> **Task objective**
Wherever a line in the data below holds "estimate", copy that line.

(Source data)

At the r2SCAN+SOC level, Hf3Ga2 in P4/mbm (+1% biaxial strain in the (001) plane) shows a V/N of 19 Å³ per atom.

At the N12 level, lutetium niobate in I4₁/amd, #141 shows a V/N of 14 Å³ per atom.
DFT results

Task: estimate the HSE result for the tantalum nickel silicide TaNi₂Si₂ (I4/mmm) (10 GPa).
Answer: calculated band gap 0.00 eV

Task: estimate the optB86b-vdW result for CuPSe (Pmn2₁) (remark: doubtful: it includes the strain energy of another functional's geometry).
Answer: formation energy -0.02 eV/atom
Compound & Space group & Functional & Formation energy per atom [eV/atom] \\
\hline
Ca2MgCu & Cmcm, #63 & r²SCAN & -0.03 \\
W2TeSe2S & P3m1, #156 & r2SCAN+rVV10 & -0.51 \\
Sr2CaPt4Sb3 & P-4m2, #115 & r²SCAN & -0.93 \\
TlBiCuCl6 & C2 & r2SCAN+rVV10 & -1.05 \\
K4Nb8SiO18(PO4)4 & P-4m2 & r²SCAN & -2.77 \\
Pd4Au4Sn & I4/mmm, #139 & r²SCAN & -0.18 \\
C14H11N3S2 & P-1, #2 & r2SCAN+rVV10 & 0.04 \\
BaTiSiO5 & C2/c, #15 & r²SCAN & -3.23 \\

DFT results

Formula  Space group  Case  Method  Result
CdZnSnO₄  Pmma, orthorhombic  Cl substituting for O (5-fold site), 12.5% Cl doping  r2SCAN meta-GGA  a-axis length 6.546 Å; unit cell dimension b 3.359 Å; cell parameter along the c axis 8.822 Å; lattice volume change on a per-atom basis 7.214 %
Sr₂RuGa₆  P3̄, trigonal  Hg substituting for Ga, sublattice concentration 1/18  r2SCAN meta-GGA  a-axis length 6.051 Å; cell parameter along the c axis 5.842 Å; average bond length at the dopant site (3 nearest neighbors) 2.849 Å; lattice volume change on a per-atom basis 1.417 %
2H-niobium disulfide  P6₃/mmc, hexagonal  In substituting for Nb, sublattice concentration 1/8  rVV10  a-axis length 3.411 Å; cell parameter along the c axis 12.03 Å; average bond length at the dopant site (6 nearest neighbors) 2.641 Å; lattice volume change on a per-atom basis 2.433 %
SrMgZn₂Ge₂  P3̄m1, trigonal  -  DFT (PBEsol)  a-axis length 4.285 Å; cell parameter along the c axis 7.611 Å
K2LaYO4  P2/m  Sr substituting for K (site 2 of 2), 1 in 8  r2SCAN meta-GGA  a-axis length 6.226 Å; unit cell dimension b 3.567 Å; cell parameter along the c axis 6.455 Å; average bond length at the dopant site (6 nearest neighbors) 2.621 Å; lattice volume change on a per-atom basis -1.647 %
Y2C3N6  R-3c  -  r2SCAN meta-GGA  a-axis length 6.452 Å; cell parameter along the c axis 29.73 Å
Sn₃Ge₆Si  Cm, monoclinic  Pb substituting for Sn (site 1 of 3), sublattice concentration 1/9  r2SCAN meta-GGA  a-axis length 13.88 Å; unit cell dimension b 4.199 Å; cell parameter along the c axis 10.29 Å; average bond length at the dopant site (4 nearest neighbors) 2.674 Å; lattice volume change on a per-atom basis 0.640 %
Li3NbO4  I-43m  Sr substituting for Nb, 1 in 4  r2SCAN meta-GGA  a-axis length 8.600 Å; average bond length at the dopant site (3 nearest neighbors) 2.366 Å; lattice volume change on a per-atom basis 7.276 %
SrMgSi₄  P6/mmm, hexagonal  -  r2SCAN meta-GGA  a-axis length 4.488 Å; cell parameter along the c axis 6.719 Å; density 3.178 g/cc; mean distance to the closest neighbouring atom 2.666 Å; mean bond length at the Si site for 7-fold coordination 2.687 Å
Ba₂Bi  I4/mmm, tetragonal  -  r2SCAN meta-GGA  a-axis length 5.314 Å; cell parameter along the c axis 19.26 Å
HfSnO₄  Pmn2₁, orthorhombic  -  r2SCAN meta-GGA  a-axis length 3.204 Å; unit cell dimension b 9.588 Å; cell parameter along the c axis 4.798 Å
Pt8Au  I4/mmm  -  r2SCAN meta-GGA  a-axis length 8.388 Å; cell parameter along the c axis 3.970 Å
Ni6SbTe2  I4mm  Br substituting for Te (8-fold site), 1 in 8  r2SCAN meta-GGA  a-axis length 3.796 Å; cell parameter along the c axis 18.90 Å; average bond length at the dopant site (8 nearest neighbors) 2.647 Å; lattice volume change on a per-atom basis -0.150 %
HfZrV2S8  C2/m  -  r2SCAN+D3(BJ)  a-axis length 12.02 Å; unit cell dimension b 6.944 Å; cell parameter along the c axis 5.726 Å; density 4.363 g/cc; mean distance to the closest neighbouring atom 2.424 Å; β angle of the conventional unit cell 90.02 °
Ba2BiTaO6  C2/m  Ge substituting for Ta, 1 in 4  r2SCAN meta-GGA  a-axis length 10.39 Å; unit cell dimension b 6.014 Å; cell parameter along the c axis 6.054 Å; average bond length at the dopant site (6 nearest neighbors) 1.949 Å; lattice volume change on a per-atom basis -2.285 %
GaAl3Sb4  Amm2  Te substituting for Sb (next to 4 Al), 1 in 16  r2SCAN meta-GGA  a-axis length 4.383 Å; unit cell dimension b 8.736 Å; cell parameter along the c axis 12.32 Å; average bond length at the dopant site (4 nearest neighbors) 2.769 Å; lattice volume change on a per-atom basis 0.305 %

> **Final answer**
Task: estimate the HSE result for the tantalum nickel silicide TaNi₂Si₂ (I4/mmm) (10 GPa).
Task: estimate the optB86b-vdW result for CuPSe (Pmn2₁) (remark: doubtful: it includes the strain energy of another functional's geometry).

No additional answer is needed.